• _Exercise objective_:
Given the entries that follow, write out exactly the lines starting at the one containing "r²SCAN0 results" and ending at the one containing "## Cr2(CN2)3 (space group C2/m)", both ends included, and only those.

Start of Block

## monoclinic Na2CrMoS4 (space group P2/m)
DFT-HSE06 results
theoretical band gap: 1.84 eV

## NaNbO3 (space group P4mm)
r²SCAN+U results
theoretical band gap: 2.18 eV
measured: NaNbO3 (Pbcm): band gap 3.48 eV

## hexagonal KBaSb (space group P-62m)
DFT-r2SCAN results
theoretical band gap: 1.03 eV

## orthorhombic ZnCo2S4 (space group Pnma)
DFT-HSE06 results
theoretical band gap: 0.66 eV

## tetragonal LiCuS (space group P4/nmm)
DFT-r2SCAN results
theoretical band gap: 1.62 eV
measured: LiCuS (phase not stated): optical gap 2.0 eV (indirect transition assumed, sputtered film, optical transmission and reflection)

## cubic CdIn2S4 (space group Fd-3m)
DFT-r2SCAN results
theoretical band gap: 1.76 eV
measured: band gap 2.28 eV (spinel, 300 K, indirect, allowed, optical)

## monoclinic CsB2F7 (space group P2_1/m)
r²SCAN0 results
theoretical band gap: 11.44 eV

## orthorhombic CsCaScTe3 (space group Cmcm)
DFT-PBE results
theoretical band gap: 1.58 eV

## tetragonal BeS2O7 (space group P-42_1m)
DFT-HSE06 results
theoretical band gap: 7.97 eV

## α-SnS
DFT-HSE06 results
theoretical band gap: 1.18 eV
measured: band gap 1.06 eV (single crystal, 300 K, indirect, XPS and IPES)

## tetragonal Hf2Si2SeS (space group P4/nmm)
DFT-r2SCAN results
theoretical band gap: 0.00 eV

## monoclinic LuSc3S6 (space group C2/m)
DFT-HSE06 results
theoretical band gap: 1.95 eV

## Ti6MoIr (space group Pm-3)
DFT-r2SCAN results
theoretical band gap: 0.00 eV

## orthorhombic RbTlS (space group Pnma)
DFT-HSE06 results
theoretical band gap: 2.34 eV

## Rb2Sr2PbTe (space group P4mm)
DFT-HSE06 results
theoretical band gap: 0.26 eV

## Cr2(CN2)3 (space group C2/m)
DFT-PBE results
theoretical band gap: 0.92 eV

First-principles data

reaction Ru(CH3)Cp(CO)2* + O* → Ru(CH2)Cp(CO)2* + OH* on Ru(0001); harmonic transition-state theory on rev-vdW-DF2 (remark: this method missed its lab check on barriers); log10 of the forward rate constant in s⁻¹ (200 °C, per site at unit coverages): 0.0; log10 of the forward rate constant in s⁻¹ (300 °C, per site at unit coverages): 2.2; log10 of the forward rate constant in s⁻¹ (400 °C, per site at unit coverages): 3.8; log10 of the backward rate constant in s⁻¹ (300 °C, per site at unit coverages): 2.2
H_i defect in amorphous In-Ga-Zn oxide, cation ratio In:Ga:Zn = 2:2:1, Fermi level at the conduction band minimum, against ½H2; HISS (remark: a learned potential made the glass; not checked against measurements); standard deviation over samples of the formation energy at the most stable site (charge +1): 0.20 eV; standard deviation over samples of the formation energy at the most stable site (charge -1, counting only the hydride at -1): 0.30 eV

End of Block

• _Response for this exercise_:
r²SCAN0 results
theoretical band gap: 11.44 eV

## orthorhombic CsCaScTe3 (space group Cmcm)
DFT-PBE results
theoretical band gap: 1.58 eV

## tetragonal BeS2O7 (space group P-42_1m)
DFT-HSE06 results
theoretical band gap: 7.97 eV

## α-SnS
DFT-HSE06 results
theoretical band gap: 1.18 eV
measured: band gap 1.06 eV (single crystal, 300 K, indirect, XPS and IPES)

## tetragonal Hf2Si2SeS (space group P4/nmm)
DFT-r2SCAN results
theoretical band gap: 0.00 eV

## monoclinic LuSc3S6 (space group C2/m)
DFT-HSE06 results
theoretical band gap: 1.95 eV

## Ti6MoIr (space group Pm-3)
DFT-r2SCAN results
theoretical band gap: 0.00 eV

## orthorhombic RbTlS (space group Pnma)
DFT-HSE06 results
theoretical band gap: 2.34 eV

## Rb2Sr2PbTe (space group P4mm)
DFT-HSE06 results
theoretical band gap: 0.26 eV

## Cr2(CN2)3 (space group C2/m)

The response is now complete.